WHAT YOU NEED TO DO: Only lines with the string "monolayer" should be returned from the data below.

---------- INFORMATION SUPPLIED ----------

Hf(0001)/single-layer WS₂
functional: ML-r²SCAN+rVV10
work per unit area to rigidly separate the interface: 2.6 J m-2

Ru(101̄0)/single-layer BiOCl
functional: ML-r²SCAN+rVV10
work per unit area to rigidly separate the interface: 0.7 J m-2

monolayer BiOCl on Ru(11-20)
functional: ML-r²SCAN+rVV10
work per unit area to rigidly separate the interface: 0.9 J m-2

Pt(111)/single-layer WSi₂N₄
functional: ML-r²SCAN+rVV10
work per unit area to rigidly separate the interface: 0.6 J m-2

Zr(0001)/single-layer TiS₃
functional: ML-r²SCAN+rVV10
work per unit area to rigidly separate the interface: 6.7 J m-2

monolayer WSSe (S side down) on ZrC(100)
functional: ML-r²SCAN+rVV10
work per unit area to rigidly separate the interface: 0.5 J m-2

NiSi₂(111)/single-layer ZrS₂
functional: ML-r²SCAN+rVV10
work per unit area to rigidly separate the interface: 0.7 J m-2

MoSi₂(110)/single-layer TiS₃
functional: ML-r²SCAN+rVV10
work per unit area to rigidly separate the interface: 1.7 J m-2

VSe₂/single-layer SnS
functional: ML-r²SCAN+rVV10
work per unit area to rigidly separate the interface: 0.4 J m-2

monolayer PbI2 on RhTe2
functional: ML-r²SCAN+rVV10
work per unit area to rigidly separate the interface: 0.2 J m-2

TaN(110)/single-layer GeS
functional: ML-r²SCAN+rVV10
work per unit area to rigidly separate the interface: 4.0 J m-2

ZrSiS/single-layer SnS
functional: ML-r²SCAN+rVV10
work per unit area to rigidly separate the interface: 0.4 J m-2

monolayer PtS2 on NiTe2
functional: ML-r²SCAN+rVV10
work per unit area to rigidly separate the interface: 0.3 J m-2

HfTe₂/single-layer WSe₂
functional: ML-r²SCAN+rVV10
work per unit area to rigidly separate the interface: 0.3 J m-2

ZrTe₂/single-layer PdSe₂
functional: ML-r²SCAN+rVV10
work per unit area to rigidly separate the interface: 0.3 J m-2

Sn(100)/single-layer Bi₂Se₃
functional: ML-r²SCAN+rVV10
work per unit area to rigidly separate the interface: 0.4 J m-2

NiSi₂(110)/single-layer MoSe₂
functional: ML-r²SCAN+rVV10
work per unit area to rigidly separate the interface: 0.4 J m-2

monolayer ZrNCl on NiSi2(110)
functional: ML-r²SCAN+rVV10
work per unit area to rigidly separate the interface: 0.3 J m-2

monolayer GeS on Pt(111)
functional: ML-r²SCAN+rVV10
work per unit area to rigidly separate the interface: 2.3 J m-2

Ag(111)/single-layer PtSe₂
functional: ML-r²SCAN+rVV10
work per unit area to rigidly separate the interface: 0.9 J m-2

monolayer ZrNCl on Pd(111)
functional: ML-r²SCAN+rVV10
work per unit area to rigidly separate the interface: 0.5 J m-2

monolayer MoSe2 on 1T-TaSe2
functional: ML-r²SCAN+rVV10
work per unit area to rigidly separate the interface: 0.3 J m-2

W(111)/single-layer GaSe
functional: ML-r²SCAN+rVV10
work per unit area to rigidly separate the interface: 3.7 J m-2

monolayer MoSSe (S side down) on Nb2CS2
functional: ML-r²SCAN+rVV10
work per unit area to rigidly separate the interface: 0.3 J m-2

----------

REPLY:
monolayer BiOCl on Ru(11-20)
monolayer WSSe (S side down) on ZrC(100)
monolayer PbI2 on RhTe2
monolayer PtS2 on NiTe2
monolayer ZrNCl on NiSi2(110)
monolayer GeS on Pt(111)
monolayer ZrNCl on Pd(111)
monolayer MoSe2 on 1T-TaSe2
monolayer MoSSe (S side down) on Nb2CS2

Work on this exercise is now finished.